- **WHAT IS BEING ASKED**:
Copy exactly the lines of the records below, and only those lines, beginning with the line that contains "Within HSE06+BSE, ordered Sc₀.₂₅Ga₀.₂₅Al₀.₅N" and ending with the line that contains "SrCa₂O₃ (P3̄m1) (at".
----------
DFT results

Within HSE06+BSE, C2S (C2/c) is found to have a n at 589 nm including e–h interaction of 1.784. In the lab, Ca2SiO4 (larnite) shows a refractive index of 1.715 (at 589 nm, single tabulated value).
4H-silicon carbide (biaxial ε∥ = -1.5%, (101̄0) plane) was studied in HSE06+BSE, where its n at 589 nm including e–h interaction equals 2.680. When unstrained SiC (4H, P63mc) is measured, the refractive index is 2.712.
Within G0W0+BSE, AlGeO₃ (P3̄1m) (at 2.5 gigapascals) is found to have a n at 589 nm including e–h interaction of 1.811.
Within HSE06+BSE, orthorhombic MgSiN2 (Pna21) is found to have a n at 589 nm including e–h interaction of 2.145.
AlBN₂ (P3m1) (biaxially strained by +1% in the (0001) plane, cell otherwise fixed) was studied in HSE06+BSE, where its n at 589 nm including e–h interaction equals 2.277.
Within HSE06+BSE, bromellite (beryllia) is found to have a n at 589 nm including e–h interaction of 1.771. In the lab, it shows a refractive index of 1.72 (hexagonal, at 589 nm).
Within HSE06+BSE, ordered Sc₀.₂₅Ga₀.₂₅Al₀.₅N (Pmm2) is found to have a n at 589 nm including e–h interaction of 2.393.
magnesium metastannate (Imma) was studied in HSE06+BSE, where its n at 589 nm including e–h interaction equals 2.025.
MgHfN₂ (I4̄2d) was studied in HSE06+BSE, where its n at 589 nm including e–h interaction equals 2.466.
SrCa₂O₃ (P3̄m1) (at 6 gigapascals) was studied in HSE06+BSE, where its n at 589 nm including e–h interaction equals 2.030.
Within HSE06+BSE, ordered Mg₁.₅Zn₀.₅SiO₄ (R3̄m) is found to have a n at 589 nm including e–h interaction of 1.775.
Within G0W0+BSE, GeTiO₄ (Cc) (biaxial ε∥ = +2%, (100) plane) is found to have a n at 589 nm including e–h interaction of 1.706.
Within HSE06+BSE, pyrochlore lutetium titanate (at 6 gigapascals) is found to have a n at 589 nm including e–h interaction of 2.424.
ordered Ge₀.₅Si₀.₅O₂ (Cmmm) (biaxially strained by -3% in the (001) plane, cell otherwise fixed) was studied in HSE06+BSE, where its n at 589 nm including e–h interaction equals 1.894.
Within HSE06+BSE, BiGaO₃ (Cm) (biaxially strained by +2% in the (001) plane, cell otherwise fixed) is found to have a n at 589 nm including e–h interaction of 2.364.
Within HSE06+BSE, CaTi2O4-type magnesium aluminum oxide (under uniaxial strain of +1.5% in the [100] direction) is found to have a n at 589 nm including e–h interaction of 1.809. In experiments on unstrained MgAl2O4 (spinel, Fd-3m), the refractive index is 1.718 (isotropic).
NaAlAsH (P63mc) (+2% uniaxial strain along [11-20]) was studied in G0W0+BSE, where its n at 589 nm including e–h interaction equals 2.820.
Within HSE06+BSE, TaSbO₅ (P4/n) is found to have a n at 589 nm including e–h interaction of 2.166.
BaAl2Se4 (I422) was studied in HSE06+BSE, where its n at 589 nm including e–h interaction equals 2.529.
BaBi2ZrO6 (R-3) was studied in HSE06+BSE, where its n at 589 nm including e–h interaction equals 2.334.
Within HSE06+BSE, ordered ZnS₀.₈Te₀.₂ (I4̄) is found to have a n at 589 nm including e–h interaction of 2.770.
TeO3 (R-3c) (-3% biaxial strain in the (11-20) plane) was studied in G0W0+BSE, where its n at 589 nm including e–h interaction equals 2.054.
Sr2Sc2O5 (C2/m) (at 2.5 GPa) was studied in G0W0+BSE, where its n at 589 nm including e–h interaction equals 2.062.
CaAl₂Se₄ (I4̄2m) was studied in HSE06+BSE, where its n at 589 nm including e–h interaction equals 2.455.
----------
- **RESPONSE**:
Within HSE06+BSE, ordered Sc₀.₂₅Ga₀.₂₅Al₀.₅N (Pmm2) is found to have a n at 589 nm including e–h interaction of 2.393.
magnesium metastannate (Imma) was studied in HSE06+BSE, where its n at 589 nm including e–h interaction equals 2.025.
MgHfN₂ (I4̄2d) was studied in HSE06+BSE, where its n at 589 nm including e–h interaction equals 2.466.
SrCa₂O₃ (P3̄m1) (at 6 gigapascals) was studied in HSE06+BSE, where its n at 589 nm including e–h interaction equals 2.030.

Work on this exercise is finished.